## TASK OBJECTIVE
Please retype the records below exactly, from the first line down to and including the line with "free-standing (111) slab".

## RECORDED DATA
=== Begin Enclosure ===
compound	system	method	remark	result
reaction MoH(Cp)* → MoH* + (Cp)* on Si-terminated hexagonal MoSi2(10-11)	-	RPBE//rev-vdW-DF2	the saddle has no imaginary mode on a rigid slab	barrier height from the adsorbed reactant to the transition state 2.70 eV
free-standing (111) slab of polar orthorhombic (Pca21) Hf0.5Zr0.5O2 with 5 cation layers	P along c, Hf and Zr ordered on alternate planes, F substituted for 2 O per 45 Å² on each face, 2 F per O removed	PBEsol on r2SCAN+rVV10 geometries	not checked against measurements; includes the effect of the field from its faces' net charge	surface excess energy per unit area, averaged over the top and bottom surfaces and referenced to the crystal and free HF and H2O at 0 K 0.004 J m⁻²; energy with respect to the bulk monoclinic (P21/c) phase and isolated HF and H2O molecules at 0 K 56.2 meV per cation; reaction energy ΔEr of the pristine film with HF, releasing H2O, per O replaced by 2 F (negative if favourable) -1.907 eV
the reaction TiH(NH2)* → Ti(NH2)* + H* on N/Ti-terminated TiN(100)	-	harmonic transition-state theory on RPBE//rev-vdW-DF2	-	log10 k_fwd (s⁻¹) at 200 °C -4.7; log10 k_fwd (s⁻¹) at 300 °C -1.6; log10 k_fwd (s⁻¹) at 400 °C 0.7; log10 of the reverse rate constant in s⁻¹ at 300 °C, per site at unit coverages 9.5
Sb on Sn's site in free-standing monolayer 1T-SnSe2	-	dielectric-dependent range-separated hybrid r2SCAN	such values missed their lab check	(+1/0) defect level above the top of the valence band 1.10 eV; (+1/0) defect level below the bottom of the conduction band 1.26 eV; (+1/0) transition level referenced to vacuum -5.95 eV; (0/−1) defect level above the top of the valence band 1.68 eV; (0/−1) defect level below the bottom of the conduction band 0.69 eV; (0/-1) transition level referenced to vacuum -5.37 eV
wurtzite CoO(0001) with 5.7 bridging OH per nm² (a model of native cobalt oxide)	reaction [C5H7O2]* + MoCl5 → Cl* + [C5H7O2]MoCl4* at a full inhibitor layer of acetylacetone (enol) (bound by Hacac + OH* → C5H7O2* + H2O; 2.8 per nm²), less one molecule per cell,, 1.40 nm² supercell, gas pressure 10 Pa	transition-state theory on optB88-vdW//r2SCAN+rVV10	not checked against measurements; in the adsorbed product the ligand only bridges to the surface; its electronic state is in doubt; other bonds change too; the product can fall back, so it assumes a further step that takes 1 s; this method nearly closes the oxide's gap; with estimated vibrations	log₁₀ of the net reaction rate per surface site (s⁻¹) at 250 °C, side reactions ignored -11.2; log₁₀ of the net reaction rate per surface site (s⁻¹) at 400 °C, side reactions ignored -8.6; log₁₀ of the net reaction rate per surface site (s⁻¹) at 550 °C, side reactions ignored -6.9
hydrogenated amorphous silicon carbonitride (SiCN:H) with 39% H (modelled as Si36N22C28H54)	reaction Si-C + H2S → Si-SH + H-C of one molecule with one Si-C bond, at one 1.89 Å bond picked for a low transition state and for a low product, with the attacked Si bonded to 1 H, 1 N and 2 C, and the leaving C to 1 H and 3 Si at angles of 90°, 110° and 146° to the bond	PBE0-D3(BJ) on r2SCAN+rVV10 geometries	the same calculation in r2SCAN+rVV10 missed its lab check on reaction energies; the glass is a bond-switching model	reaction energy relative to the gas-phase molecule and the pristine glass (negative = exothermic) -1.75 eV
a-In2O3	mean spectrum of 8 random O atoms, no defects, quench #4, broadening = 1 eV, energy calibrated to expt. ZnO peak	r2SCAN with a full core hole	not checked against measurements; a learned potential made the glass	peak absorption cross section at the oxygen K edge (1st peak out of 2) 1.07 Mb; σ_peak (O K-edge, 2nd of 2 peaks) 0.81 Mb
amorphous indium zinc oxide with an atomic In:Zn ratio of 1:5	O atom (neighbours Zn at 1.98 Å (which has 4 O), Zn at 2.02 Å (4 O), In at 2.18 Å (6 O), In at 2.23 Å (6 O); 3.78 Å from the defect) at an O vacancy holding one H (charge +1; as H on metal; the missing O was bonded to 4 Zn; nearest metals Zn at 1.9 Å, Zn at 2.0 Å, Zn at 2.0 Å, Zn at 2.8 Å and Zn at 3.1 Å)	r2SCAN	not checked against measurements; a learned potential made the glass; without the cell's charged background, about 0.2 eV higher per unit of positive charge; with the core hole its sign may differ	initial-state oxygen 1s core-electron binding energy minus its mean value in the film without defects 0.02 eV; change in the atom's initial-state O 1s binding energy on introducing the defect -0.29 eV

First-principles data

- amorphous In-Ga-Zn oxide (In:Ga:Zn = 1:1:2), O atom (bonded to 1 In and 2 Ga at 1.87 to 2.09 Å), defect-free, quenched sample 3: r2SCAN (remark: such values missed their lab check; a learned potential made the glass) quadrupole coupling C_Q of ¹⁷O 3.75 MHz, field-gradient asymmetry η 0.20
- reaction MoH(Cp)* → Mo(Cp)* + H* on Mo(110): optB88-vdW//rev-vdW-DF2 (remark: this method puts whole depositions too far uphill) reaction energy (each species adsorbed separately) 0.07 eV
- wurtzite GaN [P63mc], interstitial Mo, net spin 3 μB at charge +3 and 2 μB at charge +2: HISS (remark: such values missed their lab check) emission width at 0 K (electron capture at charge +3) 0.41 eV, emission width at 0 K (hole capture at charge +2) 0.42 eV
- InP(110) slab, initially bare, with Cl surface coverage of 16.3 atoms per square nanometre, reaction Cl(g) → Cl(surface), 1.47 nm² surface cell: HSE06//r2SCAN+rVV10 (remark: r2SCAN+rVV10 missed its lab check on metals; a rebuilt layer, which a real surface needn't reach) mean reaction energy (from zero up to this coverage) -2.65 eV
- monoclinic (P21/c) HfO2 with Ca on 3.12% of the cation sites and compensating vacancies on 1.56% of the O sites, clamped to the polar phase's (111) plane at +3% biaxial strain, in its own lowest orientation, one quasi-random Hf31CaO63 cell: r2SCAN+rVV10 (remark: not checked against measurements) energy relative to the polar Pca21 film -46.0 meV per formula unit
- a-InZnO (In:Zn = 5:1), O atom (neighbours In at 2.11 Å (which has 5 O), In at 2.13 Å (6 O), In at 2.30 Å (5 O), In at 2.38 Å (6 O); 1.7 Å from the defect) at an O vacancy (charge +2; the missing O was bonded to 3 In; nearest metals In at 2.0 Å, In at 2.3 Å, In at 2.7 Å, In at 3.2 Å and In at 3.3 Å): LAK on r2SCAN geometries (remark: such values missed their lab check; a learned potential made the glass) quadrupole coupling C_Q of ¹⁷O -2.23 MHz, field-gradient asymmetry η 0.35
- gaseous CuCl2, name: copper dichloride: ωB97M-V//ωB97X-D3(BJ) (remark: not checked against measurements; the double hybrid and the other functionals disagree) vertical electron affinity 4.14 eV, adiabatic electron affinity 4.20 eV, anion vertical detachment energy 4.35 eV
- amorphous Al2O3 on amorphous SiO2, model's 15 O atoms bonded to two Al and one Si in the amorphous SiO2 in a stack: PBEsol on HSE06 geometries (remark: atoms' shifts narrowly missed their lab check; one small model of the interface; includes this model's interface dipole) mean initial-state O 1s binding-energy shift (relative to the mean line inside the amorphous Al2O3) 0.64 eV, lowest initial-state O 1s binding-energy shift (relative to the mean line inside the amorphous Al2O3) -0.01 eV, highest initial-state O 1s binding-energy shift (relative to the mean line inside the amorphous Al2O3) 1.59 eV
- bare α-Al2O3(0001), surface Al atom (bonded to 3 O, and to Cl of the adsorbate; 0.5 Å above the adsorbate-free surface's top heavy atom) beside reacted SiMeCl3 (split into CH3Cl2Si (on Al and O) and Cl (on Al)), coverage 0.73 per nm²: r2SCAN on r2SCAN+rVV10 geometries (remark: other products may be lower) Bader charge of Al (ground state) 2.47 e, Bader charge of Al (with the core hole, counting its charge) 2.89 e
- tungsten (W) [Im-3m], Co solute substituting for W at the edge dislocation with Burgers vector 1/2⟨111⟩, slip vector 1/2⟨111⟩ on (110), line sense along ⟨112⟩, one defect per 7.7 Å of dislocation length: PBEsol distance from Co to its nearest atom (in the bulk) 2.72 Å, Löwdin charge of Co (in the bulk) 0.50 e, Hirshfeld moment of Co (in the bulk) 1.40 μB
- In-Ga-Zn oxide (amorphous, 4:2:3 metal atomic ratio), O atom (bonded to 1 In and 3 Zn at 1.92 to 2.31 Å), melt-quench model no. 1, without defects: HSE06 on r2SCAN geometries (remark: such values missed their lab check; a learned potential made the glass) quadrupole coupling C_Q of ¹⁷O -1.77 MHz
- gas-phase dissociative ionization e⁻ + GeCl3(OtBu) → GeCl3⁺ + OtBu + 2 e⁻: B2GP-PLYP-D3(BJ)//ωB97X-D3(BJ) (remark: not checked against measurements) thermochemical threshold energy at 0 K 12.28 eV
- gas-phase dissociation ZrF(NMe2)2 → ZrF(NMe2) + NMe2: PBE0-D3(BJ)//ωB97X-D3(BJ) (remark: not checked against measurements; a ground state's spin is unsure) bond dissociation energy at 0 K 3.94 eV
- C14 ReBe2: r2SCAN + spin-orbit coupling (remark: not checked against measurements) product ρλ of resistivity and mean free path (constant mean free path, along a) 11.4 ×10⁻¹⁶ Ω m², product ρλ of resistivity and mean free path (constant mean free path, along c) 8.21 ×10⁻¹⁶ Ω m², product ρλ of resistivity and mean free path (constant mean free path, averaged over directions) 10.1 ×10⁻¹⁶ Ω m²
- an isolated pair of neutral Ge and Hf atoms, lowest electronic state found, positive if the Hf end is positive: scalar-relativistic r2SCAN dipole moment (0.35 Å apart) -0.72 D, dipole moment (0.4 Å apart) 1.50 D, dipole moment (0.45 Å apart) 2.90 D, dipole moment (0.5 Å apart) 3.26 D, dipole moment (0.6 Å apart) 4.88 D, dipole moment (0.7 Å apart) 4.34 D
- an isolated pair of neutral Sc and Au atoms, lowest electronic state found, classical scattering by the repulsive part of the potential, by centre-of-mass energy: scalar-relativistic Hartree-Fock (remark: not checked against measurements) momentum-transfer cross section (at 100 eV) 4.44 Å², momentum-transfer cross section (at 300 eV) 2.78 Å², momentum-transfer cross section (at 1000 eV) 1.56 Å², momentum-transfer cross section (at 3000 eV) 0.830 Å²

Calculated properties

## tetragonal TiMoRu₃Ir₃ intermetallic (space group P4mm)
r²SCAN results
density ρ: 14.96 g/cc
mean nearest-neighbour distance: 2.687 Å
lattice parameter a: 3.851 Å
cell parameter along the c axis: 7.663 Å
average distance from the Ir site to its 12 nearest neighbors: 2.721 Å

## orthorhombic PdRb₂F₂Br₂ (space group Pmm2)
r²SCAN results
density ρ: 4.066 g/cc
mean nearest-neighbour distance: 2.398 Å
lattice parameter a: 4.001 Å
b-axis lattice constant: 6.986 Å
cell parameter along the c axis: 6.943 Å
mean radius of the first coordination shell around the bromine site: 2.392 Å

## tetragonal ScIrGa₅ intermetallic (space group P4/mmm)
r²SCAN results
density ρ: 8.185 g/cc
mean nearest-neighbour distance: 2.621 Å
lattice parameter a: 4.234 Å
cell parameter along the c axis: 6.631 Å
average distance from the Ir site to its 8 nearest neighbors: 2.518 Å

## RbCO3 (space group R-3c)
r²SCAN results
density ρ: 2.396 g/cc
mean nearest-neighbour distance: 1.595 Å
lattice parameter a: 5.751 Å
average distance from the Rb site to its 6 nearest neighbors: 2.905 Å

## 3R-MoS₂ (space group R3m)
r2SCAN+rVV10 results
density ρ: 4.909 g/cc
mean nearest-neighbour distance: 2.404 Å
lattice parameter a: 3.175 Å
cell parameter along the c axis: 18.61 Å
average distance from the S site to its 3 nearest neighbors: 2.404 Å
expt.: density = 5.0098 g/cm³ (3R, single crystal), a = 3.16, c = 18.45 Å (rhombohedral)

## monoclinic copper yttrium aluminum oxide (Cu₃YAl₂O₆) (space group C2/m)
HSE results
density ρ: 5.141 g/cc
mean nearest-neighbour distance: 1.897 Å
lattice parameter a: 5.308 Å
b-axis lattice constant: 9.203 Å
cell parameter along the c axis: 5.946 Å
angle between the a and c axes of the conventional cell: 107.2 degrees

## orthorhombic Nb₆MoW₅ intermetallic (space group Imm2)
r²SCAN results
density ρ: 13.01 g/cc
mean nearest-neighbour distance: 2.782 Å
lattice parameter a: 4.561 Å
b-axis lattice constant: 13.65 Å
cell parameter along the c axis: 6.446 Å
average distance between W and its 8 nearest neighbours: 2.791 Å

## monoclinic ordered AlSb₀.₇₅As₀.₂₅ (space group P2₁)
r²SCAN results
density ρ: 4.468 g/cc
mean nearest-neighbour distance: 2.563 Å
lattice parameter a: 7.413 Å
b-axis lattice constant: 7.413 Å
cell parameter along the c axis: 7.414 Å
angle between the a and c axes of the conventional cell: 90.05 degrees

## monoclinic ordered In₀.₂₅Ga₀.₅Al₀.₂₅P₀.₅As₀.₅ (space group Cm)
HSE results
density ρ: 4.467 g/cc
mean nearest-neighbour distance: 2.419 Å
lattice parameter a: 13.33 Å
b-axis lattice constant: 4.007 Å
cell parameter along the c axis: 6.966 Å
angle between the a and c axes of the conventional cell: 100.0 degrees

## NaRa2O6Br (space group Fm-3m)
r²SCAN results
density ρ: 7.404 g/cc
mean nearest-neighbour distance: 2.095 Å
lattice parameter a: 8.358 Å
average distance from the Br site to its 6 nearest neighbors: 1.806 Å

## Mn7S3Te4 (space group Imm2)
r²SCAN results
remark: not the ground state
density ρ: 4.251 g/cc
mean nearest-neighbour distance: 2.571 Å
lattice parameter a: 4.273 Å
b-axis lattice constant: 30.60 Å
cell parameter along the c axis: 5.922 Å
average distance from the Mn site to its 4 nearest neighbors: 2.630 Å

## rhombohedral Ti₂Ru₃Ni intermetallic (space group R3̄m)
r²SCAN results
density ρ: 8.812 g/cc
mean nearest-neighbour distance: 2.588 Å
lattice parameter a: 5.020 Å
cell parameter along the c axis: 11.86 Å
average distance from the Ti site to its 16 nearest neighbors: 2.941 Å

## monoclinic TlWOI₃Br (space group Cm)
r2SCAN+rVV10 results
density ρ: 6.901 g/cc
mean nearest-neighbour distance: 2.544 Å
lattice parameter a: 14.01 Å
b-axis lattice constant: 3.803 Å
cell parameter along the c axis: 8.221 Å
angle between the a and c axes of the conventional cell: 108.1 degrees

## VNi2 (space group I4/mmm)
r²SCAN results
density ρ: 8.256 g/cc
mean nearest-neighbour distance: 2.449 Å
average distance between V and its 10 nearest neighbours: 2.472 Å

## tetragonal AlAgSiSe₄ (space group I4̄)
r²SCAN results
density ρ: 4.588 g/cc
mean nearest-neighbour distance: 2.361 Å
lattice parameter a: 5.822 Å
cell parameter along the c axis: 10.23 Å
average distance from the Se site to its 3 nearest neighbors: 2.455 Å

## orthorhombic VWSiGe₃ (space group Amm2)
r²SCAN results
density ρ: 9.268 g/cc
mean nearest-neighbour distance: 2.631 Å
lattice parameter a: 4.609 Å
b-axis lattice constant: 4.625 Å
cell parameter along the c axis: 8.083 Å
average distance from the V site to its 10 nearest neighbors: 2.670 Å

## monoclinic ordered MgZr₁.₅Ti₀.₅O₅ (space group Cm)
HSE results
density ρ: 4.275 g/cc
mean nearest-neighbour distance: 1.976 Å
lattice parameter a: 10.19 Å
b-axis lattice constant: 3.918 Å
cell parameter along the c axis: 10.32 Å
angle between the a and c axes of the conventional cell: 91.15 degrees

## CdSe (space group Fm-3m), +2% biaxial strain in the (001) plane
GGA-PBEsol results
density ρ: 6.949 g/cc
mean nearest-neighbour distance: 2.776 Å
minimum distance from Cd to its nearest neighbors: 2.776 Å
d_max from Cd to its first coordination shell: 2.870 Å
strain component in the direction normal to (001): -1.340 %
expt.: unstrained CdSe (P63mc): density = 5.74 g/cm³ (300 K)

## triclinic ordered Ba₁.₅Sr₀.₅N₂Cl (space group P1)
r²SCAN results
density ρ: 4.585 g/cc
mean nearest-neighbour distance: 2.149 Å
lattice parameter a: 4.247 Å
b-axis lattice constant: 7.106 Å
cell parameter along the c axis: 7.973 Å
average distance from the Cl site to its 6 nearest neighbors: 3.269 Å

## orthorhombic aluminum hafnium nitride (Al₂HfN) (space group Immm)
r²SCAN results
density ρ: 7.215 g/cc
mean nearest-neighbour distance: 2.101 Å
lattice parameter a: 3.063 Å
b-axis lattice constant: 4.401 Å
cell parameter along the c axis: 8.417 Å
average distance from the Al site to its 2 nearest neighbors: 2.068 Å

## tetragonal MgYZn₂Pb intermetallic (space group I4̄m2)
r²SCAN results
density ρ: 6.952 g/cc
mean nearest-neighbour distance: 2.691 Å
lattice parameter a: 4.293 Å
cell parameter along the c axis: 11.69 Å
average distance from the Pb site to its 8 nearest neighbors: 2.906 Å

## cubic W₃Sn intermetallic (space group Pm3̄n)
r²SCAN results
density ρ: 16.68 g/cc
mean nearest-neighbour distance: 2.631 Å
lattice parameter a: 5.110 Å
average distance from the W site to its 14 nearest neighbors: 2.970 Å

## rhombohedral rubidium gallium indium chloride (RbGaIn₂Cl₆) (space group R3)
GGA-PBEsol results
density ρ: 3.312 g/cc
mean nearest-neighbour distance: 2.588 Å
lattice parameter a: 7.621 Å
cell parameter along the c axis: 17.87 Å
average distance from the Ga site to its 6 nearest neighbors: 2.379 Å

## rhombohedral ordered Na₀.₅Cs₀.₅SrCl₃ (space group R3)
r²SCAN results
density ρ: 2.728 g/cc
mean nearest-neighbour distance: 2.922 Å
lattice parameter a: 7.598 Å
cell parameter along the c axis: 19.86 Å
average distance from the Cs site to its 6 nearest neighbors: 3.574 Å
=== End Enclosure ===
## WRITTEN ANSWER
compound	system	method	remark	result
reaction MoH(Cp)* → MoH* + (Cp)* on Si-terminated hexagonal MoSi2(10-11)	-	RPBE//rev-vdW-DF2	the saddle has no imaginary mode on a rigid slab	barrier height from the adsorbed reactant to the transition state 2.70 eV
free-standing (111) slab of polar orthorhombic (Pca21) Hf0.5Zr0.5O2 with 5 cation layers	P along c, Hf and Zr ordered on alternate planes, F substituted for 2 O per 45 Å² on each face, 2 F per O removed	PBEsol on r2SCAN+rVV10 geometries	not checked against measurements; includes the effect of the field from its faces' net charge	surface excess energy per unit area, averaged over the top and bottom surfaces and referenced to the crystal and free HF and H2O at 0 K 0.004 J m⁻²; energy with respect to the bulk monoclinic (P21/c) phase and isolated HF and H2O molecules at 0 K 56.2 meV per cation; reaction energy ΔEr of the pristine film with HF, releasing H2O, per O replaced by 2 F (negative if favourable) -1.907 eV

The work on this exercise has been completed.